PROMPT: For every line in the data below that contains "remark", copy the line.

*** Opening of EXERCISE MATERIAL ***

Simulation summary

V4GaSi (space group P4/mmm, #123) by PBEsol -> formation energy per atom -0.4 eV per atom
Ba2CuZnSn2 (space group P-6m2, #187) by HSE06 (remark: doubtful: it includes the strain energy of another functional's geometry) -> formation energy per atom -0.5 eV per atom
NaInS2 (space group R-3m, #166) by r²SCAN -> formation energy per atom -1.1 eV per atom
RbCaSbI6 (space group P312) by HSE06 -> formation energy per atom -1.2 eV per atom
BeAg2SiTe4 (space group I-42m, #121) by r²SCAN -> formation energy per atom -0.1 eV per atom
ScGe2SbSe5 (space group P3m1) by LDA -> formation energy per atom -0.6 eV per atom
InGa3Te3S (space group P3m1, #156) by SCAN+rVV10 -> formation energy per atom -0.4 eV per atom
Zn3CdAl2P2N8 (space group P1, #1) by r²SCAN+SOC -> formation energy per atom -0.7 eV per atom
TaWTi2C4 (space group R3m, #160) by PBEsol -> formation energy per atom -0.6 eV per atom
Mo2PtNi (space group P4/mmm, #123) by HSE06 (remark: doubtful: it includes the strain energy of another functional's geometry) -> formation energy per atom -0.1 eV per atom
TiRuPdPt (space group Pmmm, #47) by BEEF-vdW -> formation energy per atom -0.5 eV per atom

*** Close of EXERCISE MATERIAL ***
*** Opening of EXERCISE MATERIAL ***

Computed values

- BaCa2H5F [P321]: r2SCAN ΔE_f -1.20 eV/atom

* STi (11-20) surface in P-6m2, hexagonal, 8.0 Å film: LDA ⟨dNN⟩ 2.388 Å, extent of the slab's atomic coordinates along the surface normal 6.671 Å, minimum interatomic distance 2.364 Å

*** Close of EXERCISE MATERIAL ***

WRITTEN RESPONSE:
Ba2CuZnSn2 (space group P-6m2, #187) by HSE06 (remark: doubtful: it includes the strain energy of another functional's geometry) -> formation energy per atom -0.5 eV per atom
Mo2PtNi (space group P4/mmm, #123) by HSE06 (remark: doubtful: it includes the strain energy of another functional's geometry) -> formation energy per atom -0.1 eV per atom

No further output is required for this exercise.